> [Task statement]: Using the records below, copy every line that holds the string "solvent".

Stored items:
═══
First-principles data

* substitutional N at the O site in low-density amorphous InGaZnO4 (ρ = 4.75 g/cm³): HSE06 (relaxed in HSE06) (remark: a learned potential made the glass; not checked against measurements, and a related check on crystals missed; the sites that gave a value needn't be typical) standard deviation over sites of the reaction energy of filling the O vacancy (from ½N2, charge +2 when empty and -1 when filled, Fermi level at the conduction band minimum) 0.58 eV
* bare Mo(110) surface, MoOCl4 adsorbed on a full inhibitor layer of bis(dimethylamino)dimethylsilane (bound by SiMe2(NMe2)2 → SiC6H17N2* + ½ H2; 2.0 per nm²), less one molecule per cell,, 1.54 nm² cell: rev-vdW-DF2//r2SCAN+rVV10 (remark: not checked against measurements) molecular adsorption energy (negative if bound) -5.99 eV
* ZrO2(-111) (monoclinic, clean surface), I atom (in H2ISi; bonded to Si, and to Zr of the surface) of reacted SiH2I2 (split into H2ISi (on O and Zr) and I (on Zr)), coverage 0.75 per nm²: PBEsol ΔSCF on r2SCAN+rVV10 geometries (remark: its lab check passed, but had no case like this; other products may be lower) core-level I 3d5/2 binding energy (from the vacuum level of the adsorbate-free surface, calibrated to one measured line) 625.50 eV
* reaction Ta(N(CH3)2)4(NH3)* → Ta(N(CH3)2)4* + NH3* on N-terminated ε-TaN(10-11): rev-vdW-DF2 (remark: this method missed its lab check) activation barrier from the adsorbed reactant 0.48 eV
* Si4O5N2-on-silicon system with (001) substrate orientation, Si atom (bonded to 2 O at 1.59 to 1.63 Å and 2 N at 1.72 to 1.78 Å; 2.5 Å from the defect's centre; 1.5 Å into the amorphous Si4O5N2 from the interface) at a Si dangling bond (backed by two N and one O) (charge +1; 1.4 Å into the amorphous Si4O5N2 from the interface) in a stack: r2SCAN ΔSCF on HSE06 geometries (remark: atoms' shifts narrowly missed their lab check; one small model of the interface; the frozen core made Si's shifts 12% too large in test molecules; includes this model's interface dipole) core-level Si 2p binding-energy shift (relative to the mean line inside the Si without the defect) 4.27 eV
* reaction Ti(CH3CH(CH3)O)3(NH3)* → Ti(CH3CH(CH3)O)3* + NH3* on N/Ti-terminated TiN(100): rev-vdW-DF2 (remark: the saddle is mainly another motion than the bond's breaking) Ti-N distance in the transition state (breaking bond) 2.99 Å, magnitude of the transition state's imaginary frequency (rigid slab) 108 cm-1, net Bader charge on the adsorbate in the transition state -0.36 e, zero-point correction to the forward barrier -0.01 eV
* polar Pca2₁ phase of HfO2 with 6.25 cat.% Lu and 6.25 cat.% Ta, stress-free, one quasi-random Hf28Lu2Ta2O64 cell, uniform polarization reversal with the polar and spacer layers swapping roles: DFT-r2SCAN (remark: not checked against measurements; another path to the same state is lower) switching barrier 56.6 meV per formula unit
* the reaction Al(C2H5)2(acac)* → Al(C2H5)2* + acac* on Al/Co-terminated CoAl(110), acac: acetylacetonate: harmonic transition-state theory on RPBE//rev-vdW-DF2 (remark: the program warned about an electronic state; DFT didn't follow the whole path; the reactant is unbound in this method, so this means little) log10 of the forward rate constant in s⁻¹ (200 °C) 2.7, log10 of the forward rate constant in s⁻¹ (300 °C) 4.5, log10 of the forward rate constant in s⁻¹ (400 °C) 5.8
* otherwise H-terminated Si(001)-2×1, band of the antisymmetric N-H stretch of NH2 bonded to Ge (one mode per cell) at the reacting site after the step NH3(g) → NH2* + H* (at the two atoms of one dimer (bare Ge and bare Ge)), 2.4 nm² cell: DFT-PBEsol (remark: the product may have lower forms) mean length of the stretching bonds 1.024 Å
* AlN (wurtzite), Sc content 25% of cation sites, (0001) film at +3% biaxial strain, one quasi-random Al36Sc12N48 cell: DFT-PBEsol (remark: the same calculation in r2SCAN+rVV10 missed its lab check) optical permittivity perpendicular to c 5.28, optical permittivity along c 5.64
* surface reaction AlH(CH3)2(ads) + IrF6(ads) → AlH(CH3)2F(ads) + IrF5(ads) on Al/Ir-terminated IrAl(110): rev-vdW-DF2 (remark: this method puts whole depositions too far uphill; a bond is so stretched that an adsorbate may be little more than its pieces; the surface itself rearranges) reaction energy (each species adsorbed separately) -3.08 eV
* electron-induced dipolar dissociation of gaseous CF3CH2OCF2CHF2 into H⁻ and CHF2CF2OCHCF3⁺, parent molecule: 1,1,2,2-tetrafluoroethyl 2,2,2-trifluoroethyl ether: B2GP-PLYP-D3(BJ)//ωB97X-D3(BJ) (remark: not checked against measurements) thermochemical threshold energy at 0 K 12.04 eV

compound & symmetry & case & method & d$_{max}$ from W to its first coordination shell [Å] & mean transverse strain ε$_{trans}$ [%] \\
\hline
NbWSn$_{2}$S$_{8}$ & Cm & ε_[100] = +3%, uniaxial & PBE+D3(BJ) & 2.438 & -0.570 \\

Computed values

Crystal	Symmetry	Case	Functional	Remark	Result
AlN (aluminium nitride)	P63mc	ordered alloy with Y on 1 of 8 Al sites, wurtzite, charge-neutral Al7YN8 supercell, space group P3m1, (10-10)[-12-10] shear, other stress components relaxed	HSE06 on r2SCAN geometries	not checked against measurements; earlier instabilities weren't tested	ideal shear strength (estimated at the r2SCAN peak strain) 13.2 GPa
Ca–In pair (neutral atoms, isolated)	-	lowest-lying state found, unrestricted orbitals	scalar-relativistic r2SCAN	-	⟨S²⟩ at 0.6 Å 3.76; ⟨S²⟩ at 0.7 Å 3.76; ⟨S²⟩ at 0.8 Å 3.77; ⟨S²⟩ at 0.9 Å 3.77; ⟨S²⟩ at 1 Å 3.77; ⟨S²⟩ at 1.1 Å 3.77
amorphous In-Ga-Zn oxide (In:Ga:Zn = 2:3:1)	-	O atom (bonded to 2 In and 2 Zn; 3.77 Å from the defect) at an O vacancy holding two H (charge +2; as one H on metal and a hydroxyl; the missing O was bonded to 2 In, 1 Ga and 1 Zn; nearest metals Ga at 1.8 Å, In at 2.2 Å, Zn at 2.5 Å, In at 2.5 Å and In at 3.6 Å)	LAK on r2SCAN geometries	such values missed their lab check; a learned potential made the glass	NQCC C_Q for ¹⁷O -1.32 MHz
monoclinic β-Ga2O3 (C2/m) with 4.17% of the Ga atoms replaced by Ta (1.6×10²¹ cm⁻³)	-	neutral dopant in a periodic supercell, site coordinated by 6 O, undoped r2SCAN lattice parameters, without SOC	DFT (r2SCAN)	not checked against measurements	mean energy of the lowest majority-spin Ta d level in the conduction band (above the valence band edge) 3.47 eV; bottom of the lowest majority-spin Ta d level in the conduction band (above the valence band edge) 3.23 eV; top of the lowest majority-spin Ta d level in the conduction band (above the valence band edge) 3.55 eV; occupied fraction of the lowest Ta d-derived majority-spin level inside the conduction band 100 %; share on Ta of the lowest majority-spin Ta d level in the conduction band 74 %
tetragonal (P42/nmc) Hf0.5Zr0.5O2 with Al on 6.25% of the cation sites and compensating vacancies on 1.56% of the O sites	-	clamped to the polar phase's (001) plane at -3% biaxial strain, in its own lowest orientation, one quasi-random Hf15Zr15Al2O63 cell	DFT (LDA)	not checked against measurements	mean optical dielectric constant 5.26
Si (elemental silicon)	-	substitutional Y impurity (YSi), each chemical potential set to the energy per atom of the pure element	rev-vdW-DF2 with HSE06 band edges	not converged with the cell's size; not checked against measurements	defect formation energy at mid-gap 2.22 eV; favoured charge state with the Fermi energy at the middle of the band gap -1 e
pseudomorphic Co film on Pd(100)	-	-	r2SCAN+rVV10	this method missed its lab check on wetting; the slab's magnetism may be an artefact; the reference is hcp Co, though this method puts fcc lower	film growth energy per atom for ML 1 with unstrained bulk metal as the reference (negative sign = wetting) 0.29 eV; ΔE per atom for adding monolayer 2 from unstrained bulk metal 0.00 eV; ΔE per atom for adding monolayer 3 from unstrained bulk metal 0.05 eV; Δγ = (EML/sub − E_sub − N E_bulk)/A 0.61 J/m²
bare α-Al2O3(0001)	-	ordered monolayer of the amine C4H11N (R-NH2 → RNH2*, R = butyl), 2.56 molecules per nm², 1 per cell	rev-vdW-DF2	-	N_gauche in the tails 0 per cell; average number of bonds to the surface 1 per molecule; N–Al adsorption bond length (N of the molecule, Al of the surface) 1.98 Å
monoclinic β-Ga2O3 (C2/m) with 8.33% of the Ga atoms replaced by Hf (3.2×10²¹ cm⁻³)	-	neutral dopant in a periodic supercell, site coordinated by 6 O, undoped r2SCAN lattice parameters, without SOC	DFT (r2SCAN)	the same calculation in HSE06 missed its lab check	computed Δ(EC − EV) on doping for the host-like band edges 0.233 eV
bare W(110)	-	reaction SiH2I2 → SiH2I* + I* at a full inhibitor layer of butanethiol (bound by BuSH → C4H9* + S* + ½ H2; 2.7 per nm²), 1.48 nm² cell	rev-vdW-DF2//r2SCAN+rVV10	not checked against measurements; the inhibitors move aside, over an unknown barrier; the top may be a constrained point on the way into the layer	ETS − E(separated reactants) 0.43 eV
OH-terminated amorphous Ta2O5 (4.7 OH nm⁻²)	-	reaction O-H* + HfCl4 → O-HfCl3* + HCl at a full inhibitor layer of acetylacetone (enol) (bound by Hacac + OH* → C5H7O2* + H2O; 3.1 per nm²), less one molecule per cell,, in-plane cell area 1.27 nm², pressure of the gas 10 Pa	transition-state theory on rev-vdW-DF2//r2SCAN+rVV10	not checked against measurements; from a constrained structure, not a true saddle; one patch of a glass that a learned potential made; the slab has a lower form; with estimated vibrations	Arrhenius parameter Ea for the rate constant from the adsorbed state at 250 °C 0.71 eV; log10(k/s⁻¹) from the adsorbed state at 250 °C 6.2; lg(k_rev/s⁻¹), T = 250 °C 11.6; log10 of the fraction of impinging molecules that react at 250 °C 0.0
[Zn(C2H2O2S)(H2O)4] in aqueous solution	-	octahedral, singlet, ligand bound by 1 carboxyl O and 1 thiol S; ligand, in any protonation state: thioglycolate	B3LYP-D4/C-PCM with no outer waters	-	highest harmonic vibrational frequency 3829 cm^-1
polar orthorhombic (Pca21) ZrO2 with Y on 3.12% of the cation sites and Nb on 3.12% of the cation sites	-	stress-free, one quasi-random Zr30YNbO64 cell, uniform polarization reversal with the polar and spacer layers swapping roles	DFT (LDA)	not checked against measurements	total energy change on polarization reversal with the dopant configuration frozen 0.0 meV per formula unit; Ps = ΔP/2 along the c axis 56.2 μC/cm²
process HCl + GaCl2(SbH2)(H2O) → GaCl3(H2O) + SbH3 in the aqueous phase	-	undissociated species, c = 1 mol/L, pure H2O as implicit solvent only	ωB97M-V/SMD//B3LYP-D4	checked against only a few measurements	ΔG_rxn at 25 °C -48.9 kJ/mol; electronic energy change of the reaction -42.6 kJ/mol
CH3C(O)NC adsorbed on Co(0001)	-	-	rev-vdW-DF2	-	smallest bond length between C of the adsorbate and Co of the surface 1.90 Å; smallest bond length between O of the adsorbate and Co of the surface 1.94 Å; longest C-N bond length in the adsorbate 1.34 Å; adsorbate C–C bond length 1.50 Å; longest C-H bond length in the adsorbate 1.10 Å; intramolecular C–O bond length of the adsorbed species 1.28 Å
W(NtBu)2(NMe2)2 adsorbed on 4H-SiC(0001), with one OH on each top Si atom	-	intact molecule, surface coverage 0.56 nm^-2	r2SCAN+rVV10	not checked against measurements; an idealized termination	adsorbate binding energy Eb (more negative = stronger binding) -0.82 eV
InAs (indium monoarsenide)	-	H in an interstitial position (H_i), +1 charge state, 1 × 10²⁰ defects per cm³, excluding phonon scattering by free carriers	r2SCAN + T-matrix and Boltzmann transport	this method missed its lab check on dopants that give free carriers; the defect's scattering is probably a little low; the host's gap nearly or wholly closes in this functional; rough, as an atom is too loosely held to be harmonic	lattice thermal conductivity κL at 300 K for a boundary mean free path of 20 nm 2.70 W/m·K; lattice thermal conductivity κL at 300 K for a boundary mean free path of 100 nm 5.03 W/m·K; lattice thermal conductivity κL at 300 K for a boundary mean free path of 1000 nm 8.35 W/m·K
a free-standing (100) film of 8 cation layers cut from tetragonal (P42/nmc) HfO2	-	indexed on a 3.6 × 3.6 × 5.2 Å cell, with 1 × (O replaced by 2 F) on each face per 37 Å² cell	one-shot HSE06 on r2SCAN+rVV10 orbitals and geometries	not checked against measurements	polymorph energy of the bulk from which the slab was cut, measured from the monoclinic (P21/c) bulk 155.5 meV per cation
2×1-reconstructed Si0.5Ge0.5(100) surface, one H per dimer atom	-	etch step (*Ge)2GeF2 + HF(g) + H2O(g) → (*Ge)GeF3 + *GeH + H2O(g) (HF breaking the Ge-Ge back bond, with H2O as the proton's relay; once the site has reacted with 1 HF), simulation cell with a 1.22 nm² cross-section parallel to the surface	r2SCAN+rVV10	one random arrangement of the alloy	ZPE(TS) − ZPE(adsorbed state) -0.10 eV; ZPE correction to the transition-state energy (vs. separated reactants) 0.08 eV; zero-point correction to the co-adsorption energy of both molecules before reaction 0.18 eV; change in zero-point energy from the separated reactants to the separated products 0.01 eV
aqueous reaction H3PO4 + Nb(O)(OH)2(NHNb(O)(OH)2) → P(O)(OH)2(ONb(O)(OH)2) + Nb(O)(OH)2(NH2)	-	undissociated species, c = 1 mol/L, pure H2O as implicit solvent only	PBE0-D3(BJ)/SMD//B3LYP-D4	checked against only a few measurements	ΔG_rxn at 25 °C -64.5 kJ/mol
the gas-phase dissociative ionization e⁻ + W(CO)2(NO) → W(CO)(NO)⁺ + CO + 2 e⁻	-	-	ωB97M-V//ωB97X-D3(BJ)	not checked against measurements; a ground state's spin is unsure; spin-contaminated	thermochemical threshold at 0 K 9.03 eV
an antiparallel bilayer of HfS2 in AbC AcB stacking	-	under a vertical pressure of 8 GPa, sites lettered from the bottom, anions in capitals	r2SCAN+rVV10	not checked against measurements	vertical distance between the nearest atomic planes of adjacent layers 2.544 Å; electrostatic potential step Δφ across the slab (vacuum above minus below) -1.9 mV; rigid-layer shear mode frequency 28.3 cm^-1; rigid-layer LBM frequency 65.0 cm^-1; ΔV (electrostatic potential averaged over atomic sites, top layer − bottom layer) -12.2 mV; electron transfer from the bottom layer to the top layer 0.08 ×10¹² cm⁻²
adsorbate-free (111) surface of CoSi2 with Si/Co/Si as its top three atomic layers	-	C atom (bonded to 3 H and Pt; 5.5 Å above the adsorbate-free surface's top heavy atom; one of 2 alike) of intact adsorbed Pt(MeCp)Me3, θ = 0.91 nm⁻²	RPBE ΔSCF on r2SCAN+rVV10 geometries	not checked against measurements; a charge-transfer final state, so the main line may lie higher	ΔEB(C 1s) relative to C bound to 3 H and Pt in Pt(MeCp)Me3 vapor, vacuum-referenced by adding the adsorbate-free surface's work function 0.15 eV
aqueous cleavage of the Si-O bond of Si(OSiH3)2(SiH3)-OSiH3 (a cluster model of silicon's native oxide) by water (helped by H3PO4)	-	3 extra explicit H2O, [etchant] = 1 M, direct route, no adduct	LC-ωPBE-D3(BJ)/SMD//B3LYP-D4	this method missed its lab check; the change with temperature is unreliable	decadic logarithm of the Eyring–Polanyi rate per bond in s⁻¹ at 80 °C with etchant at 1 mol dm⁻³ -2.4; decadic logarithm of the Eyring–Polanyi rate per bond in s⁻¹ at 160 °C with etchant at 1 mol dm⁻³ -1.7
═══
> [Completed exercise]:
process HCl + GaCl2(SbH2)(H2O) → GaCl3(H2O) + SbH3 in the aqueous phase	-	undissociated species, c = 1 mol/L, pure H2O as implicit solvent only	ωB97M-V/SMD//B3LYP-D4	checked against only a few measurements	ΔG_rxn at 25 °C -48.9 kJ/mol; electronic energy change of the reaction -42.6 kJ/mol
aqueous reaction H3PO4 + Nb(O)(OH)2(NHNb(O)(OH)2) → P(O)(OH)2(ONb(O)(OH)2) + Nb(O)(OH)2(NH2)	-	undissociated species, c = 1 mol/L, pure H2O as implicit solvent only	PBE0-D3(BJ)/SMD//B3LYP-D4	checked against only a few measurements	ΔG_rxn at 25 °C -64.5 kJ/mol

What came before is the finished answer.